**Brief**.
Copy every line of the data that includes the string "spin".

[[ Materials provided, beginning ]]

DFT results

## samarium pyrogermanate (411) surface (Fd-3m, cubic)
r²SCAN results
E_vac − EF: 5.8 eV

## tungsten disilicide (13-1) surface (C2/c, monoclinic)
r²SCAN results
E_vac − EF: 4.8 eV
experimental value: WSi2 (I4/mmm): work function 4.62 eV

## La4N2Ni (023) surface (Cmcm, orthorhombic)
r²SCAN results
E_vac − EF: 2.6 eV

## Ru2Y (10-10) surface (P6_3/mmc, hexagonal)
r²SCAN results
E_vac − EF: 3.1 eV

## Ni3Al2Si3 (Pmmn), (115) surface, no spin
r²SCAN results
E_vac − EF: 4.9 eV

## Cr3GaW2 (10-13) surface (P-3m1, trigonal)
r²SCAN results
E_vac − EF: 4.3 eV

## Be2Ni5Ta (100) surface (P4/nmm, tetragonal), nonmagnetic calculation
r²SCAN results
E_vac − EF: 4.8 eV

## Pb3Pd5 (100) surface (C2/c, monoclinic)
r²SCAN results
E_vac − EF: 4.2 eV

## InSb2Se6 (0001) surface (P-31m, trigonal)
r2SCAN+rVV10 results
E_vac − EF: 5.5 eV

## IrZr (001) surface (Pnma, orthorhombic)
r²SCAN results
E_vac − EF: 4.0 eV

## Ca2Pb3Sr3 (11-22) surface (P6_3/mcm, hexagonal)
r²SCAN results
E_vac − EF: 3.0 eV

## Zr2CuSi2PSe (P4/nmm), (001) surface
r2SCAN+rVV10 results
E_vac − EF: 4.9 eV

## Al4K2Si4Sr (001) surface (I4/mmm, tetragonal)
r²SCAN results
E_vac − EF: 1.6 eV

## AlGaMo (111) surface (Cmcm, orthorhombic)
r²SCAN results
E_vac − EF: 4.5 eV

## Co3GaSc2 (11-22) surface (P6_3/mmc, hexagonal)
r²SCAN results
E_vac − EF: 3.9 eV

## SbTeZn (301) surface (Pnma, orthorhombic)
r²SCAN results
E_vac − EF: 4.9 eV

## GaHf6N3 (20-1) surface (P2_1/m, monoclinic)
r²SCAN results
E_vac − EF: 4.2 eV

## Ni4Si2Zr (201) surface (P4_2/mnm, tetragonal), nonmagnetic calculation
r²SCAN results
E_vac − EF: 4.5 eV

## NiPtSi2 (Pmn21), (120) surface, no spin
r²SCAN results
E_vac − EF: 5.2 eV

## delta-Ni2Al3 (P-3m1), (01-11) surface, no spin
r²SCAN results
E_vac − EF: 4.4 eV

## LaO4Y2 (130) surface (Cmcm, orthorhombic)
r²SCAN results
E_vac − EF: 2.6 eV

## MoGa2 (P6222), (11-21) surface
r²SCAN results
E_vac − EF: 4.5 eV

## perovskite NdNiO3 (121) surface (Pnma, orthorhombic)
r²SCAN results
E_vac − EF: 5.8 eV

## Al6Ni3Ru2 (01-14) surface (P-3m1, trigonal), nonmagnetic calculation
r²SCAN results
E_vac − EF: 4.8 eV

## AuMo2Ti (001) surface (P4_2/mmc, tetragonal)
r²SCAN results
E_vac − EF: 4.1 eV

## LuP3Sc2 (01-12) surface (P-3m1, trigonal)
r²SCAN results
E_vac − EF: 4.3 eV

## W2NiOsB2 (Pmn21), (120) surface, no spin
r²SCAN results
E_vac − EF: 5.0 eV

## Ru4SiSnTi2 (112) surface (P4/mmm, tetragonal)
r²SCAN results
E_vac − EF: 4.4 eV

## C4Hf5Ta (11-2) surface (C2/m, monoclinic)
r²SCAN results
E_vac − EF: 3.6 eV

## Sc3Ag2Zn2 (I4/mmm), (112) surface
r²SCAN results
E_vac − EF: 3.6 eV

## GaGe3Ti2 (001) surface (Pmma, orthorhombic)
r²SCAN results
E_vac − EF: 4.2 eV

## CoNi4Sc2Sn5Zr3 (10-1) surface (C2, monoclinic)
r²SCAN results
E_vac − EF: 3.8 eV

[[ Materials provided, end ]]

**Completed exercise**.
## Ni3Al2Si3 (Pmmn), (115) surface, no spin
## NiPtSi2 (Pmn21), (120) surface, no spin
## delta-Ni2Al3 (P-3m1), (01-11) surface, no spin
## W2NiOsB2 (Pmn21), (120) surface, no spin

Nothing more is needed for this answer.